* [Exercise details] The answer is a stretch of the material below, returned exactly: the line containing "Answer: core-level O", the line containing "When undoped LaAlO3", and all lines between.
● ● ● ●
A: The core-level O 1s binding-energy shift (relative to its element's mean in the defect-free film, mean over 16 sites) is 1.55 eV, the core-level O 1s binding-energy shift (relative to its element's mean in the defect-free film, lowest of 16 sites) is 0.81 eV, the core-level O 1s binding-energy shift (relative to its element's mean in the defect-free film, highest of 16 sites) is 2.19 eV, the core-level O 1s binding-energy shift (relative to its element's mean in the defect-free film, mean over the 6 sites where it's bonded to 2 In and 1 Zn) is 1.56 eV and the core-level O 1s binding-energy shift (relative to its element's mean in the defect-free film, mean over the 5 sites where it's bonded to 3 In) is 1.53 eV.

Task: estimate the PBEsol ΔSCF on r2SCAN geometries result for an O atom (bonded to 2 Si at 1.59 to 1.61 Å with an angle of 144°; 4.7 Å into the amorphous SiO2 from the electrode's outer plane) in a stack of amorphous SiO₂ film with TaN(001) top and bottom electrodes and 4.0 × 10¹⁴ cm⁻² of extra oxygen (remark: atoms' shifts narrowly missed their lab check; one small model of the interface; the shift's zero is unsure by a few tenths of an eV).
Answer: core-level O 1s binding-energy shift (relative to the mean line 3 to 5.5 Å from the metal in the amorphous SiO2) -0.11 eV, initial-state part of the O 1s shift (relative to the mean line 3 to 5.5 Å from the metal in the amorphous SiO2) -0.20 eV and final-state (screening) part of the O 1s shift (relative to the mean line 3 to 5.5 Å from the metal in the amorphous SiO2) 0.09 eV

Simulation summary

Q: What does r2SCAN+rVV10 give for potassium on the scandium site in wolframite-type ScTaO$_4$ (substituted fraction x = 1/8)?
A: The calculated widest gap near the Fermi level is 3.383 eV and the calculated gap between filled and empty levels is 0.968 eV.

When undoped LaAlO3 (perovskite, R-3c) is measured, the band gap is 5.6 eV.
Task: estimate the PBE0 result for mercury on the aluminum site in rhombohedral LaAlO$_3$ in R$\bar{3}$c (substituted fraction x = 1/14) (remark: doubtful: the run may have ended in a false, metastable or unconverged electronic or spin state).
Answer: calculated widest gap near the Fermi level 4.422 eV and calculated gap between filled and empty levels 0.000 eV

{"formula": "SrTi2Nb2O6", "sg": "P4/mmm", "xc": "vdW-DF-cx", "computed ε(lowest unoccupied) − ε(highest occupied) [eV]": 0.000}
{"formula": "Hg2Zn2S3Se", "sg": "Cm", "case": "neutral S interstitial, 32-atom cell", "xc": "vdW-DF3-opt2", "computed ε(lowest unoccupied) − ε(highest occupied) [eV]": 0.135}
{"formula": "Al₂Fe₃Si₃", "sg": "P-1", "case": "selenium incorporated on the silicon sublattice (Se_{Si}) (11-fold site), 1 in every 12 substituted", "xc": "r2SCAN", "computed ε(lowest unoccupied) − ε(highest occupied) [eV]": 0.110}
{"formula": "As₂HfMnO₈", "sg": "I-4m2", "case": "chlorine incorporated on the oxygen sublattice (Cl_{O}) (2-fold site), 1 in every 24 substituted", "xc": "r2SCAN", "remark": "not the ground state", "computed ε(lowest unoccupied) − ε(highest occupied) [eV]": 0.621}
{"formula": "Sn₅SrTe₆", "sg": "C2/m", "case": "aluminum incorporated on the tin sublattice (Al_{Sn}) (site 3 of 3), 1 in every 15 substituted", "xc": "HSE06", "computed ε(lowest unoccupied) − ε(highest occupied) [eV]": 0.000}
{"formula": "Al₂GaN₃", "sg": "P4/nmm", "case": "oxygen incorporated on the nitrogen sublattice (O_{N}) (next to 5 Al and 1 Ga), 1 in every 24 substituted", "xc": "r²SCAN+D3(BJ)", "computed ε(lowest unoccupied) − ε(highest occupied) [eV]": 0.000}
{"formula": "As₂CdSn", "sg": "P-4m2", "xc": "HSE06", "computed ε(lowest unoccupied) − ε(highest occupied) [eV]": 0.000}
{"formula": "AlAs₆In₆Sb", "sg": "R3m", "case": "phosphorus incorporated on the arsenic sublattice (P_{As}) (site 6 of 6), 16.7% P doping", "xc": "SOGGA", "computed ε(lowest unoccupied) − ε(highest occupied) [eV]": 0.000}
{"formula": "ordered GaP₀.₂₅As₀.₆₂₅Sb₀.₁₂₅", "sg": "Pm", "case": "aluminum incorporated on the gallium sublattice (Al_{Ga}) (site 5 of 8), 1 in every 16 substituted", "xc": "PBEsol", "computed ε(lowest unoccupied) − ε(highest occupied) [eV]": 0.049}
{"formula": "F₄OU", "sg": "R3m", "case": "neutral oxygen vacancy (V_{O}), 36-atom supercell", "xc": "HSE06", "computed ε(lowest unoccupied) − ε(highest occupied) [eV]": 0.080, "net magnetic moment of the simulation cell (spin only) [μ_B]": 2, "largest on-site spin moment [μ_B]": 0.841}
{"formula": "BaBiO₆Rh", "sg": "P312", "xc": "HSE06", "computed ε(lowest unoccupied) − ε(highest occupied) [eV]": 1.200, "largest on-site spin moment [μ_B]": 1.046}
{"formula": "As₂In₄NP", "sg": "Pm", "case": "zinc incorporated on the indium sublattice (Zn_{In}) (site 1 of 4), 1 in every 16 substituted", "xc": "r²SCAN+SOC", "computed ε(lowest unoccupied) − ε(highest occupied) [eV]": 0.000}
{"formula": "In₃Mg₂S₈Ti", "sg": "R-3m", "case": "neutral titanium on the magnesium site (Ti_{Mg}), 28-atom supercell", "xc": "HSE06", "computed ε(lowest unoccupied) − ε(highest occupied) [eV]": 0.504, "net magnetic moment of the simulation cell (spin only) [μ_B]": 4, "largest on-site spin moment [μ_B]": 1.433}
{"formula": "BaO₃Zr", "sg": "I4/mcm", "case": "germanium incorporated on the oxygen sublattice (Ge_{O}) (4-fold site), 1 in every 24 substituted", "xc": "revM11", "computed ε(lowest unoccupied) − ε(highest occupied) [eV]": 6.697, "net magnetic moment of the simulation cell (spin only) [μ_B]": 2, "largest on-site spin moment [μ_B]": 0.695}
{"formula": "Hg₇Se₃Te₄", "sg": "Cm", "case": "neutral selenium vacancy (V_{Se}) (site 1 of 3), 42-atom supercell", "xc": "PBEsol", "computed ε(lowest unoccupied) − ε(highest occupied) [eV]": 0.000}
{"formula": "Br₆Na₂TlY", "sg": "R3", "case": "cobalt incorporated on the thallium sublattice (Co_{Tl}), 1 in every 4 substituted", "xc": "PBEsol", "computed ε(lowest unoccupied) − ε(highest occupied) [eV]": 1.178}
● ● ● ●
* [Finished exercise]
Answer: core-level O 1s binding-energy shift (relative to the mean line 3 to 5.5 Å from the metal in the amorphous SiO2) -0.11 eV, initial-state part of the O 1s shift (relative to the mean line 3 to 5.5 Å from the metal in the amorphous SiO2) -0.20 eV and final-state (screening) part of the O 1s shift (relative to the mean line 3 to 5.5 Å from the metal in the amorphous SiO2) 0.09 eV

Simulation summary

Q: What does r2SCAN+rVV10 give for potassium on the scandium site in wolframite-type ScTaO$_4$ (substituted fraction x = 1/8)?
A: The calculated widest gap near the Fermi level is 3.383 eV and the calculated gap between filled and empty levels is 0.968 eV.

When undoped LaAlO3 (perovskite, R-3c) is measured, the band gap is 5.6 eV.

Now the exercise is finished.